#### [Your assignment]
Starting with the first line and ending with the one that holds "82.01 cm-1 \\", retype the entries exactly.

#### [Extracted records]
Simulation summary

Formula & Space group & System & Functional & Result \\
\hline
Hf$_{2}$GaSb$_{3}$ & P$\bar{4}$m2 & at 1.5 GPa & HISS & minimum optical phonon frequency ω$_{min}$ at the Γ point (imaginary modes negative) 82.01 cm-1 \\
V$_{3}$Al$_{4}$ & Immm & - & PBEsol & minimum optical phonon frequency ω$_{min}$ at the Γ point (imaginary modes negative) -122.6 cm-1 \\
K$_{2}$ZrTeO$_{6}$ & Fm$\bar{3}$m & - & r2SCAN & minimum optical phonon frequency ω$_{min}$ at the Γ point (imaginary modes negative) 143.6 cm-1; mean electronic dielectric constant ε$_{∞}$ 3.955; static refractive index n(0) averaged over directions 1.989; Δn (n$_{e}$ − n$_{o}$) 0.000 \\
TiSi$_{3}$C$_{4}$ & Pmm2 & +0.5% biaxial strain in the (001) plane & PBEsol & minimum optical phonon frequency ω$_{min}$ at the Γ point (imaginary modes negative) 192.3 cm-1; mean electronic dielectric constant ε$_{∞}$ 10.28; static refractive index n(0) averaged over directions 3.206 \\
* FeTaS4 (P-6m2, no. 187), under biaxial strain of +4.5% in the (0001) plane: SCAN magnetic moment 0.46 Bohr magnetons per atom
* GdNi3Si2 (Imma, no. 74): PBE+U magnetic moment 1.22 Bohr magnetons per atom
* LiAgNi2F6 (Cmcm): r2SCAN meta-GGA magnetic moment 0.00 Bohr magnetons per atom
* CuMnSb (I-4m2, no. 119), uniaxial [110] strain of +2%: DFT (PBEsol) magnetic moment 0.00 Bohr magnetons per atom
* ZrCrN2 (P4/mmm, no. 123): DFT (PBEsol) magnetic moment 0.71 Bohr magnetons per atom
* Ba3CaV4O12 (Pmmm): PBE+U magnetic moment 0.20 Bohr magnetons per atom
* bcc Fe, under biaxial strain of +3% in the (001) plane: DFT (PBE) magnetic moment 2.23 Bohr magnetons per atom; vs lab value: unstrained Fe (Im-3m): saturation moment per atom = 2.22 μB (ground state)
* B2 TiCu (Pm-3m, no. 221): PW91 magnetic moment 0.44 Bohr magnetons per atom
* FeCoB (Ima2, no. 46), under biaxial strain of -0.75% in the (001) plane: DFT-LDA magnetic moment 0.87 Bohr magnetons per atom
* FePtPdNi (Pmmm, no. 47), uniaxial [001] strain of -2%: optB86b-vdW magnetic moment 1.15 Bohr magnetons per atom
* KNaCr2Se4 (C2/m, no. 12), magnetic moments reversed on every other (010) plane: HSEsol magnetic moment 0.00 Bohr magnetons per atom
* CoCrS2Br2, sheet: HSE06 hybrid DFT magnetic moment 0.50 Bohr magnetons per atom
* Sb2RuAlO6 (C2/m, no. 12): RPBE magnetic moment 0.08 Bohr magnetons per atom
* BaLaFe2O6 (Fm-3m, no. 225), magnetic moments reversed on every other (111) plane: LAK magnetic moment 0.00 Bohr magnetons per atom
* CrNbSe4, sheet, strained -1.2% along both in-plane axes: revPBE magnetic moment 0.48 Bohr magnetons per atom
* CrZrN2Cl (F222, no. 22): DFT (PBEsol) magnetic moment 0.00 Bohr magnetons per atom
* Mn2PdZn (P4/mmm, no. 123), biaxially strained by +2.4% in the (001) plane, cell otherwise fixed: AM05 (remark: not the ground state) magnetic moment 1.99 Bohr magnetons per atom
* BiVSe4 (P-6m2), +4.5% shear strain between [11-20] and [0001]: PBE+D3(BJ) magnetic moment 0.16 Bohr magnetons per atom
* Co3PdCu2 (P3m1): revPBE magnetic moment 0.92 Bohr magnetons per atom
* VSeTe, sheet: DFT-LDA magnetic moment 0.18 Bohr magnetons per atom
* Cs3RbCo2O5 (C2/c, no. 15): r2SCAN meta-GGA magnetic moment 0.00 Bohr magnetons per atom
* Nb3MoCo8 (P-4m2, no. 115): DFT (PBE) magnetic moment 0.32 Bohr magnetons per atom
* Mn2Cu3 (C2/m, no. 12), biaxially strained by +3% in the (001) plane, cell otherwise fixed: DFT (PBEsol) magnetic moment 1.39 Bohr magnetons per atom
* H2NiO2 (P-3m1, no. 164), pressure: 0.5 GPa: LDA+U magnetic moment 0.40 Bohr magnetons per atom
* MnSiN2 (Pna2_1, no. 33), biaxially strained by +1% in the (010) plane, cell otherwise fixed: LAK magnetic moment 0.00 Bohr magnetons per atom
* MnPtAl4 (I422, no. 97), lattice fixed to that of MnCuAl4: DFT (PBE) magnetic moment 0.26 Bohr magnetons per atom
* MnFe2CoNi8 (P4mm, no. 99): WC magnetic moment 1.29 Bohr magnetons per atom
* FeCoB2 (Pmn21), -0.5% biaxial strain in the (010) plane: revPBE magnetic moment 0.30 Bohr magnetons per atom
* PdNi6Al (P4/mmm, no. 123): DFT (PBE) magnetic moment 0.29 Bohr magnetons per atom
* VNiSi (F-43m, no. 216): SCAN magnetic moment 0.33 Bohr magnetons per atom
* PbFe2SnO6 (R3, no. 146), +4.5% [1-100]/[11-20] shear strain: DFT (PBEsol) magnetic moment 0.00 Bohr magnetons per atom
* CrTi5ZrN7 (I4mm, no. 107): r2SCAN meta-GGA magnetic moment 0.17 Bohr magnetons per atom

Simulation summary

C2H7N3O2 (No. 2), at a pressure of 3 GPa | DFT (LDA) (remark: doubtful) | orientationally averaged effective hole mass (harmonic average) 2.708 m_e
C2N2O6S2 (No. 15), at a pressure of 6 GPa | r2SCAN+D3(BJ) (remark: doubtful) | orientationally averaged effective hole mass (harmonic average) 4.551 m_e
InAl4Sb2As3 (I-4m2) | DFT-r2SCAN | orientationally averaged effective hole mass (harmonic average) 0.203 m_e | G_Hill 36.01 GPa | Young's modulus (Voigt–Reuss–Hill average) 90.73 GPa | elastic stiffness constant C11 118.1 GPa | elastic stiffness constant C12 24.43 GPa
Mg2Sn2P3As (C2) | DFT (LDA) | orientationally averaged effective hole mass (harmonic average) 0.230 m_e
TiGe2O6 (No. 162), in the unit cell of ZrGe2O6 | TASK (remark: doubtful) | orientationally averaged effective hole mass (harmonic average) 1.628 m_e
C12F8N4O2 (No. 12) | DFT-PBEsol (remark: doubtful) | orientationally averaged effective hole mass (harmonic average) 4.165 m_e
KHCl2 (No. 140) | rev-vdW-DF2 (remark: doubtful) | orientationally averaged effective hole mass (harmonic average) 1.348 m_e
Hf2Sn3S6Se4 (No. 156) | rev-vdW-DF2 | orientationally averaged effective hole mass (harmonic average) 0.321 m_e
CsNa2TaSe3O (No. 8) | DFT-PBEsol | orientationally averaged effective hole mass (harmonic average) 1.055 m_e
Na2AgTlF6 (R3), at 2.5 GPa | GLLB-SC (remark: doubtful) | orientationally averaged effective hole mass (harmonic average) 5.613 m_e
C4H6N6O3 (No. 15), at a pressure of 3 GPa | rVV10 | orientationally averaged effective hole mass (harmonic average) 3.524 m_e
Na4C4P3N (No. 38) | DFT-PBEsol | orientationally averaged effective hole mass (harmonic average) 2.359 m_e | total energy with respect to the Fmm2-ordered phase -6.255 meV/atom
HfO3 (No. 63), -1% biaxial strain parallel to (010) | optB88-vdW | orientationally averaged effective hole mass (harmonic average) 3.422 m_e
MnB2GeO6 (No. 148), ferromagnetic | r2SCAN+rVV10 (remark: doubtful) | orientationally averaged effective hole mass (harmonic average) 3.373 m_e
Y2S3 (No. 206) | DFT-PBEsol | orientationally averaged effective hole mass (harmonic average) 0.770 m_e
Ga4Al3NP6 (No. 160) | DFT-r2SCAN | orientationally averaged effective hole mass (harmonic average) 0.306 m_e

#### [Output of the task]
Simulation summary

Formula & Space group & System & Functional & Result \\
\hline
Hf$_{2}$GaSb$_{3}$ & P$\bar{4}$m2 & at 1.5 GPa & HISS & minimum optical phonon frequency ω$_{min}$ at the Γ point (imaginary modes negative) 82.01 cm-1 \\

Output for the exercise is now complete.